### Try it
From the data below, return the exact lines starting at the line containing "Calculations on a tungsten" and ending at the line containing "Calculations on interstitial", both included, and nothing else.

= Beginning of Section =

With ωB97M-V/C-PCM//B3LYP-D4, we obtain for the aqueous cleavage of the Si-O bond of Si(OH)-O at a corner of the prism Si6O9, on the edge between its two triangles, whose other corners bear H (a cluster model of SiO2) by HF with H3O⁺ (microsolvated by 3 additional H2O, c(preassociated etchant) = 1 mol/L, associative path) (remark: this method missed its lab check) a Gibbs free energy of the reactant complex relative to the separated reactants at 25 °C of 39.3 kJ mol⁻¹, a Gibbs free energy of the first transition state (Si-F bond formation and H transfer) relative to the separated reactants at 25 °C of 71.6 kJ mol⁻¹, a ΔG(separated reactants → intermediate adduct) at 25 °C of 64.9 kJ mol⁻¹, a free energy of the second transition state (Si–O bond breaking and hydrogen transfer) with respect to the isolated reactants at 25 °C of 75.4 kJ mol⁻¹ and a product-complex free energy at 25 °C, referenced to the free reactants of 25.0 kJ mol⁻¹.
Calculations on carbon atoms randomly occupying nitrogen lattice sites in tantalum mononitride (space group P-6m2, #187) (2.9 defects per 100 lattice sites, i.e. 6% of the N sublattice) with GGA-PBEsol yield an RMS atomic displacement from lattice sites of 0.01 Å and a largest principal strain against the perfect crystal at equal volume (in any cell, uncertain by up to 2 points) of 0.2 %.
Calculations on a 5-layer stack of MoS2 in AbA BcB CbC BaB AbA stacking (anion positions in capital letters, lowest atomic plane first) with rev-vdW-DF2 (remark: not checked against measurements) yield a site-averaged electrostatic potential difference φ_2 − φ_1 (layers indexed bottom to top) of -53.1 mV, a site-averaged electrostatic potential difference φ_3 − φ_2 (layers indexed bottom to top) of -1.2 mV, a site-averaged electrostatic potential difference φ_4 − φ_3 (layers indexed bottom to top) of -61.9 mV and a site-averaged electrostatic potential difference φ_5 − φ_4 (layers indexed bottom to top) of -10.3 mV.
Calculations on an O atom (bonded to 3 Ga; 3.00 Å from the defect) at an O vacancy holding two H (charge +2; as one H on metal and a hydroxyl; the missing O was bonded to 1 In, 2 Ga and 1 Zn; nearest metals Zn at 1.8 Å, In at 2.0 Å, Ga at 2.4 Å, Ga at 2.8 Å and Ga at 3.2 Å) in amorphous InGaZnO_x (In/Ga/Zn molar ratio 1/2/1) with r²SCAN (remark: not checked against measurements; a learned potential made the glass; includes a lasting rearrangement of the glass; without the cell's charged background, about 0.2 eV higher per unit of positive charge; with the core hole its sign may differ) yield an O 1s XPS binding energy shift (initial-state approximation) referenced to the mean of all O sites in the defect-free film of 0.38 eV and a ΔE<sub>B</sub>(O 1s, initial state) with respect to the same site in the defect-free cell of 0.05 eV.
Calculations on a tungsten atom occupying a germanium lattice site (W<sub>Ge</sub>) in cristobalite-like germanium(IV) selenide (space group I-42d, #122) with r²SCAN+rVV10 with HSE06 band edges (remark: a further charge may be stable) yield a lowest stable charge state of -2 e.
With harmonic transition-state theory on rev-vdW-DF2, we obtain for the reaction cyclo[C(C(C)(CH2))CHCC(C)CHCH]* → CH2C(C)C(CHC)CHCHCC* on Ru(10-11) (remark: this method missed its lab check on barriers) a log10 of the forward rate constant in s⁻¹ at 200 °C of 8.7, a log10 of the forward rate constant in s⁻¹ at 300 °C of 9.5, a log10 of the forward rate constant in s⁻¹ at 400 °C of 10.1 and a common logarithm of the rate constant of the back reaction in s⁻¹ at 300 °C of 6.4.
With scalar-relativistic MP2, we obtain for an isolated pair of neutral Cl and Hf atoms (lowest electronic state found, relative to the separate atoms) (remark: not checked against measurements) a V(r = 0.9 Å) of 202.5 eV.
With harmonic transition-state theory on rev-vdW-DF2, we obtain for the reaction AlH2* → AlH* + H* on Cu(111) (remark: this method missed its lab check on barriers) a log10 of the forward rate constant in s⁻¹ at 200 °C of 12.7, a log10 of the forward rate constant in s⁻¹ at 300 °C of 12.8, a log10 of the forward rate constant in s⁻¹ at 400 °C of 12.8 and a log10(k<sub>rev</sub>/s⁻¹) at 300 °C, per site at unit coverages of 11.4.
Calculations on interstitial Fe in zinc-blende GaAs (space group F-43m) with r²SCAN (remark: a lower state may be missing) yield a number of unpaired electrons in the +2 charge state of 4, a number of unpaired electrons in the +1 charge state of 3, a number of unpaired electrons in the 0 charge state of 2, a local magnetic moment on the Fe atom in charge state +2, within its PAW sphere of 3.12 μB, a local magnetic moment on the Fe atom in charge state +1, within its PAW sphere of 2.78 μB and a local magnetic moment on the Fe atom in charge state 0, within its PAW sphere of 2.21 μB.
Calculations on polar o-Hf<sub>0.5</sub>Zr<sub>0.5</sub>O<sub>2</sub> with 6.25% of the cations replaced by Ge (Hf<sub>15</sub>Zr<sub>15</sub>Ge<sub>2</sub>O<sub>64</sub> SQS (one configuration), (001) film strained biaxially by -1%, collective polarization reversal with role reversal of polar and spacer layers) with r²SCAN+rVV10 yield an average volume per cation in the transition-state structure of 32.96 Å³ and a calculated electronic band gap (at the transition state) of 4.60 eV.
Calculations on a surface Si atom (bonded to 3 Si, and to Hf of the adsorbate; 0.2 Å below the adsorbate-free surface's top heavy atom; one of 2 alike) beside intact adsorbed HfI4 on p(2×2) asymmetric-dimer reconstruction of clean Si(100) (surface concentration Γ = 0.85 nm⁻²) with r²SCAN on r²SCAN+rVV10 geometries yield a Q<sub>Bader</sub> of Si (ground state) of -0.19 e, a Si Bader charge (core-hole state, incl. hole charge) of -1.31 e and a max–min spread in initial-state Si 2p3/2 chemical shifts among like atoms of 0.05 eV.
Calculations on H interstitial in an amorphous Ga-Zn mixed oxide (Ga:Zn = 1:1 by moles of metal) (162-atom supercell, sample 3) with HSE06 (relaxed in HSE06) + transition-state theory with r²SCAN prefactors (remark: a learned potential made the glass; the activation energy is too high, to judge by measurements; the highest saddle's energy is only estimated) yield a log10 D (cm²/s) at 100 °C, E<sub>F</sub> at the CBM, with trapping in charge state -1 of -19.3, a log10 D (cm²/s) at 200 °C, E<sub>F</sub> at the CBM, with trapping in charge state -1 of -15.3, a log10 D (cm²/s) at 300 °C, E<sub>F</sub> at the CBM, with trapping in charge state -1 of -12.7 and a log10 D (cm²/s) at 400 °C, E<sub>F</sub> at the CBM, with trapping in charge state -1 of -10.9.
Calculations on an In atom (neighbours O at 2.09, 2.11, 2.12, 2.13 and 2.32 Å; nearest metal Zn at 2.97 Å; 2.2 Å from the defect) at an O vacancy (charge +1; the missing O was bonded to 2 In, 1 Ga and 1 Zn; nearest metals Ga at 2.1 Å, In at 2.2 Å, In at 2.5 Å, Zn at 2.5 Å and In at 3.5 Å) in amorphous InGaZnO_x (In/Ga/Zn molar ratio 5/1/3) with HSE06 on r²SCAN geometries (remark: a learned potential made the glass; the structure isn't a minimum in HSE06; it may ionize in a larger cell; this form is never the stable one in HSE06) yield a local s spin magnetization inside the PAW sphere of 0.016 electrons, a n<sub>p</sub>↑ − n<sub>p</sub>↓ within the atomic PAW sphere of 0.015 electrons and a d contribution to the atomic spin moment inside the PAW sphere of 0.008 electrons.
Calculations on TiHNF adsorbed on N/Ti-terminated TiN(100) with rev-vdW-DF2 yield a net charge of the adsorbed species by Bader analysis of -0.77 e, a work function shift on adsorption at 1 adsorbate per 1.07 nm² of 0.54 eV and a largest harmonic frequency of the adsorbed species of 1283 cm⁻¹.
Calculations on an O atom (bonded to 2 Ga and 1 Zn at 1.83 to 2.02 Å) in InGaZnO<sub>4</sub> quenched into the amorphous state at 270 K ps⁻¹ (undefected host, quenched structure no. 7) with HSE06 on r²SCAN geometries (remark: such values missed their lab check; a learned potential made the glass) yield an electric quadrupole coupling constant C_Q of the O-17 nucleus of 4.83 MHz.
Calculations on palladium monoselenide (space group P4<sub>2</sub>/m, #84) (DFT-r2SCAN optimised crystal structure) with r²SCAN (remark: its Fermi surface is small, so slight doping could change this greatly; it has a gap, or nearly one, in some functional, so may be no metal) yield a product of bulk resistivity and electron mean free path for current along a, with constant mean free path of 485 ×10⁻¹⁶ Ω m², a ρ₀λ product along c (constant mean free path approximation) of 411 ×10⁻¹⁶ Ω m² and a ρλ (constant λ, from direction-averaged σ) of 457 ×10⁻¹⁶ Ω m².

= End of Section =
= Beginning of Section =

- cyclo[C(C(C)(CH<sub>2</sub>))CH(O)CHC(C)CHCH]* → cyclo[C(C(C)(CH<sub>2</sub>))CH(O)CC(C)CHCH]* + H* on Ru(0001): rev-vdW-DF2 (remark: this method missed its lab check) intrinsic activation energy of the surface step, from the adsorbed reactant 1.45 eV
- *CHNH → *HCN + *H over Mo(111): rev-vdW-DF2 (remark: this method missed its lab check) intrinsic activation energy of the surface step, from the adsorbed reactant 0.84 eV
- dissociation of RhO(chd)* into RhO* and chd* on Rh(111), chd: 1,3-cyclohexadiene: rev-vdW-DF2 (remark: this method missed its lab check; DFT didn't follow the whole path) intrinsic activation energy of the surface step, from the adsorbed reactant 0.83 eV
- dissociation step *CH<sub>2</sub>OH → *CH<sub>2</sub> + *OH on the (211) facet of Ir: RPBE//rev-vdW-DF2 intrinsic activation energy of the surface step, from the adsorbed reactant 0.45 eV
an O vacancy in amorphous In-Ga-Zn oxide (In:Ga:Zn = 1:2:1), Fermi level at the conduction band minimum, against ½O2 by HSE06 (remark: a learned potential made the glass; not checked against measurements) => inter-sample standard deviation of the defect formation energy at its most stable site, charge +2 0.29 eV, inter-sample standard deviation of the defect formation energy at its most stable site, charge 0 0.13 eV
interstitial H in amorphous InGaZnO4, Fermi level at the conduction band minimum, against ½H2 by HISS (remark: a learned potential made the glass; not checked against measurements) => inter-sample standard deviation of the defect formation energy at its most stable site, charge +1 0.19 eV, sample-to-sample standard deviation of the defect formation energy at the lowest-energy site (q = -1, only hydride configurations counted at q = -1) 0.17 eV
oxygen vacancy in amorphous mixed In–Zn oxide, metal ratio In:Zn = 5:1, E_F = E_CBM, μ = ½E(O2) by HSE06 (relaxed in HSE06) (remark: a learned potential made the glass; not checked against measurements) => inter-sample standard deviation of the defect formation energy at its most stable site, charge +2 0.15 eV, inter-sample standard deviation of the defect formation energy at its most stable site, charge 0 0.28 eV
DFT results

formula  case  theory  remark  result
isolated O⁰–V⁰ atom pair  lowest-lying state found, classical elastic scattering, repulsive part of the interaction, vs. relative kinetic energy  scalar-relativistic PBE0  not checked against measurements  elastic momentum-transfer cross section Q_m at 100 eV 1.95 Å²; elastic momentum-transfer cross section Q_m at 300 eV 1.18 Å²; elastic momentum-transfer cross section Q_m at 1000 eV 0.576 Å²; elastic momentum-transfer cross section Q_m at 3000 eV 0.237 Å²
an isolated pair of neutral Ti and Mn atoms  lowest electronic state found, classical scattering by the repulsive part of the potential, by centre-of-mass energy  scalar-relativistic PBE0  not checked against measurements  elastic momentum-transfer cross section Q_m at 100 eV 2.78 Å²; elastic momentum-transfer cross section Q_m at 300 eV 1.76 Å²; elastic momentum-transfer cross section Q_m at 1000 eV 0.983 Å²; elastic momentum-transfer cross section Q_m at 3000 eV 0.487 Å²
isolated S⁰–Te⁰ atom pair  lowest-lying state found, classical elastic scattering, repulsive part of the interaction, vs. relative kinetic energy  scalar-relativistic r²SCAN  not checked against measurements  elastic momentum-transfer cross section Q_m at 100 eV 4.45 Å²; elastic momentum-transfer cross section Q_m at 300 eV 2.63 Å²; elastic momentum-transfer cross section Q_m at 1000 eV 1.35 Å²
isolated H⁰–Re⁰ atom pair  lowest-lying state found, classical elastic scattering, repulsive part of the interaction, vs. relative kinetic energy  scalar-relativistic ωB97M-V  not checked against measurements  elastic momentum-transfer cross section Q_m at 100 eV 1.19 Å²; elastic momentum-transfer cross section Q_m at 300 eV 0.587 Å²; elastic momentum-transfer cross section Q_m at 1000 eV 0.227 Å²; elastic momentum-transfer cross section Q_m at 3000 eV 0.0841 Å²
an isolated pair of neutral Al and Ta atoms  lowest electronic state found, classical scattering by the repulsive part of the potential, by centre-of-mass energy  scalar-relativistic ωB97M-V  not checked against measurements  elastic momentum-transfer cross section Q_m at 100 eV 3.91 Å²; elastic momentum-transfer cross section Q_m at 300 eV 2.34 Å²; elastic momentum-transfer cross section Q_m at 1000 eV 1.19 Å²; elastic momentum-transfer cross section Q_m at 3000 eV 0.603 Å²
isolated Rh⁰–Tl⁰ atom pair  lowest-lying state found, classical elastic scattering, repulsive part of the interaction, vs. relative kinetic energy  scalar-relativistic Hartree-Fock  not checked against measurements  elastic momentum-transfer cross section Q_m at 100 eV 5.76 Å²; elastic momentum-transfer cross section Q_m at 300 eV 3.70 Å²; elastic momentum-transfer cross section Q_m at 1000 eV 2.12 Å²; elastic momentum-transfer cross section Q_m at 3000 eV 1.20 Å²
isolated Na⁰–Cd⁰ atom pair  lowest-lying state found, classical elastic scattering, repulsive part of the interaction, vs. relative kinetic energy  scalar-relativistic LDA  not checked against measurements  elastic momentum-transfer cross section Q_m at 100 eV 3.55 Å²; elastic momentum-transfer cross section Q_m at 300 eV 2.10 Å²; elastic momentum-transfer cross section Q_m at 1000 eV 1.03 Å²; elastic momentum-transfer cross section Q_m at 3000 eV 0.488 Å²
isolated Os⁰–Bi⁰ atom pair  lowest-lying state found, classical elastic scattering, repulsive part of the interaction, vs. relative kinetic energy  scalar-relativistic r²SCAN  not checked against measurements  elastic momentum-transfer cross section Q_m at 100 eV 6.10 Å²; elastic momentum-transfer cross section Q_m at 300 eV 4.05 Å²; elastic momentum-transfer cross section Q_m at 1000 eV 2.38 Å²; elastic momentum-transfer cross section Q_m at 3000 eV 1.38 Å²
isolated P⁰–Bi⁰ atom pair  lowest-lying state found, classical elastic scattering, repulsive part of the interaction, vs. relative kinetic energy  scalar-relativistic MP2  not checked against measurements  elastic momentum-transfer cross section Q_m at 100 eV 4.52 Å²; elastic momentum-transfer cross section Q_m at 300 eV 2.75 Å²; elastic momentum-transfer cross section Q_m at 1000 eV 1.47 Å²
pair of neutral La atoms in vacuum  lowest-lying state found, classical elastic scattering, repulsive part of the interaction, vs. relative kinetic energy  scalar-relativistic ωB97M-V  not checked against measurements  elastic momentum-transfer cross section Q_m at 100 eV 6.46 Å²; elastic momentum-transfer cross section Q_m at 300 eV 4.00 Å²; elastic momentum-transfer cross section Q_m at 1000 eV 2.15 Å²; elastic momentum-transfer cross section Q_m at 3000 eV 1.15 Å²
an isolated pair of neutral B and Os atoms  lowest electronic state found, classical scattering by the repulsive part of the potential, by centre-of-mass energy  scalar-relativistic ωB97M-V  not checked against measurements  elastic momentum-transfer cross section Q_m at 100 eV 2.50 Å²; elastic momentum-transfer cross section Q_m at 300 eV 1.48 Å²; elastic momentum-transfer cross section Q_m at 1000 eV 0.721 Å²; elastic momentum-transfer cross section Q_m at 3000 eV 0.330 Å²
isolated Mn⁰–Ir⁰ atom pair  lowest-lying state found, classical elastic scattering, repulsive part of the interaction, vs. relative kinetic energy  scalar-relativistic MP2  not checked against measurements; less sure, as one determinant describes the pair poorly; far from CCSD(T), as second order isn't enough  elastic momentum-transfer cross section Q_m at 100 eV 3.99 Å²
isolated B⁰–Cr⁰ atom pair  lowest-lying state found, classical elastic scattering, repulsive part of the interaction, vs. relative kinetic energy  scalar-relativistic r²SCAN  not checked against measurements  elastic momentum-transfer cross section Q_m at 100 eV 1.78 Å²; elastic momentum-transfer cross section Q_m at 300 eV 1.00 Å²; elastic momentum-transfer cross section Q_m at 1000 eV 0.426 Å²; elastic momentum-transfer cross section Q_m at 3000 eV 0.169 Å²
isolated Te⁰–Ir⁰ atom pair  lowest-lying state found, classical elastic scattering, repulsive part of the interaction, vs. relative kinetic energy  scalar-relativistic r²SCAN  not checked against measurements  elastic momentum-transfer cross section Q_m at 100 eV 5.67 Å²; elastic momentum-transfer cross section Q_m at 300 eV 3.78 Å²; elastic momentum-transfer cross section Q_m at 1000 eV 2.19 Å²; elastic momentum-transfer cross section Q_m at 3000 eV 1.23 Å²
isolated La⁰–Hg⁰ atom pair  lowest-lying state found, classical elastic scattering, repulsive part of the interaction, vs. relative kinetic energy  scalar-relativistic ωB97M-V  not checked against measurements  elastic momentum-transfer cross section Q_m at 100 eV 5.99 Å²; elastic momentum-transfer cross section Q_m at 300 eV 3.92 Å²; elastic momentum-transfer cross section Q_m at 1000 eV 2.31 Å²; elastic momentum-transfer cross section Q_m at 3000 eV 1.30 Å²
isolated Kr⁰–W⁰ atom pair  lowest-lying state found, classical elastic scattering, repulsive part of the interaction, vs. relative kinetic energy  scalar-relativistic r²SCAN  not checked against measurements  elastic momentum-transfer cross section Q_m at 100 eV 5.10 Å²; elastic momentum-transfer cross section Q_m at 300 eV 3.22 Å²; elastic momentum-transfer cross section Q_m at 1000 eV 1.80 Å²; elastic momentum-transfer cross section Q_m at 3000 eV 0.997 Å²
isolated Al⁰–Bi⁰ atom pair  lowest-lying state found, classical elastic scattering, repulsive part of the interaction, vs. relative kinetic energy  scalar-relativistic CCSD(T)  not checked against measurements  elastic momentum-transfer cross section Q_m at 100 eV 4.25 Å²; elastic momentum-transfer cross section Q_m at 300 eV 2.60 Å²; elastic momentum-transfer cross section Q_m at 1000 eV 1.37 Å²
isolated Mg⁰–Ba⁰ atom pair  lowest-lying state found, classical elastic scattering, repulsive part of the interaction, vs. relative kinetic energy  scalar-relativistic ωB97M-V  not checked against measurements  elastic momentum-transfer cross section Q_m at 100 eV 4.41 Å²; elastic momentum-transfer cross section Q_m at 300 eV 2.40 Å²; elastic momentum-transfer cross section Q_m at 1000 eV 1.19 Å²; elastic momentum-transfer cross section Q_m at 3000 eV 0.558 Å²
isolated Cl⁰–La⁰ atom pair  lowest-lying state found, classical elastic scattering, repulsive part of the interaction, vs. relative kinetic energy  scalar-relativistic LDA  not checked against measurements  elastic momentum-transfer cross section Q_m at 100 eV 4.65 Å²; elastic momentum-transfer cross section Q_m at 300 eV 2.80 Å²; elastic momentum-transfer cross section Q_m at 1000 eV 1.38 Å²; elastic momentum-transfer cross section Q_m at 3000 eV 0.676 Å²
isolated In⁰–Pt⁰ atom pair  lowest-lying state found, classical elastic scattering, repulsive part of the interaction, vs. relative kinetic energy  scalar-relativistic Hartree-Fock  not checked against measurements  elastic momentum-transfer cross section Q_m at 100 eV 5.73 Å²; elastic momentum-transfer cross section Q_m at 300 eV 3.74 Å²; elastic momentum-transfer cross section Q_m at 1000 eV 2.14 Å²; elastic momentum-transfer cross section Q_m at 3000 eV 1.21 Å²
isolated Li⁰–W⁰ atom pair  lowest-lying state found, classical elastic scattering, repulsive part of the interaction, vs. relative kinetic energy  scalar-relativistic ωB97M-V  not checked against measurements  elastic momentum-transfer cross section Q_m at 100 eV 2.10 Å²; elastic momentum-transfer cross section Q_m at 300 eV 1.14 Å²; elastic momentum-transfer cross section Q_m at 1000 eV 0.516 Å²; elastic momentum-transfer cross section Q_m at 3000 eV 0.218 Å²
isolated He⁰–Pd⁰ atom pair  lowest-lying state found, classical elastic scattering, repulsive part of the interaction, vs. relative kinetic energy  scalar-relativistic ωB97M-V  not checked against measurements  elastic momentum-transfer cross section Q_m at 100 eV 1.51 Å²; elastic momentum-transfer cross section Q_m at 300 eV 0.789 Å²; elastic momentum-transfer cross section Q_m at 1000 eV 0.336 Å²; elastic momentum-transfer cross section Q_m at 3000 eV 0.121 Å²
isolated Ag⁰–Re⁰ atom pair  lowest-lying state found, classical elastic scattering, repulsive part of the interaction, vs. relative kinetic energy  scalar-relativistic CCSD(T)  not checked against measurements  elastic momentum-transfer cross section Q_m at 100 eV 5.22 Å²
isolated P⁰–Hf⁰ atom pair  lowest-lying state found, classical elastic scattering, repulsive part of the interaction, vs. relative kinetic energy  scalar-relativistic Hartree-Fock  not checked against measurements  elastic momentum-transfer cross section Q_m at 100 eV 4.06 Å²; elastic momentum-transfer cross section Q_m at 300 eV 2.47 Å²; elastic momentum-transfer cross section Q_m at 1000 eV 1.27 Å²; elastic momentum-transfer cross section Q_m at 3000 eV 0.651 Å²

= End of Section =

### Task response
Calculations on a tungsten atom occupying a germanium lattice site (W<sub>Ge</sub>) in cristobalite-like germanium(IV) selenide (space group I-42d, #122) with r²SCAN+rVV10 with HSE06 band edges (remark: a further charge may be stable) yield a lowest stable charge state of -2 e.
With harmonic transition-state theory on rev-vdW-DF2, we obtain for the reaction cyclo[C(C(C)(CH2))CHCC(C)CHCH]* → CH2C(C)C(CHC)CHCHCC* on Ru(10-11) (remark: this method missed its lab check on barriers) a log10 of the forward rate constant in s⁻¹ at 200 °C of 8.7, a log10 of the forward rate constant in s⁻¹ at 300 °C of 9.5, a log10 of the forward rate constant in s⁻¹ at 400 °C of 10.1 and a common logarithm of the rate constant of the back reaction in s⁻¹ at 300 °C of 6.4.
With scalar-relativistic MP2, we obtain for an isolated pair of neutral Cl and Hf atoms (lowest electronic state found, relative to the separate atoms) (remark: not checked against measurements) a V(r = 0.9 Å) of 202.5 eV.
With harmonic transition-state theory on rev-vdW-DF2, we obtain for the reaction AlH2* → AlH* + H* on Cu(111) (remark: this method missed its lab check on barriers) a log10 of the forward rate constant in s⁻¹ at 200 °C of 12.7, a log10 of the forward rate constant in s⁻¹ at 300 °C of 12.8, a log10 of the forward rate constant in s⁻¹ at 400 °C of 12.8 and a log10(k<sub>rev</sub>/s⁻¹) at 300 °C, per site at unit coverages of 11.4.
Calculations on interstitial Fe in zinc-blende GaAs (space group F-43m) with r²SCAN (remark: a lower state may be missing) yield a number of unpaired electrons in the +2 charge state of 4, a number of unpaired electrons in the +1 charge state of 3, a number of unpaired electrons in the 0 charge state of 2, a local magnetic moment on the Fe atom in charge state +2, within its PAW sphere of 3.12 μB, a local magnetic moment on the Fe atom in charge state +1, within its PAW sphere of 2.78 μB and a local magnetic moment on the Fe atom in charge state 0, within its PAW sphere of 2.21 μB.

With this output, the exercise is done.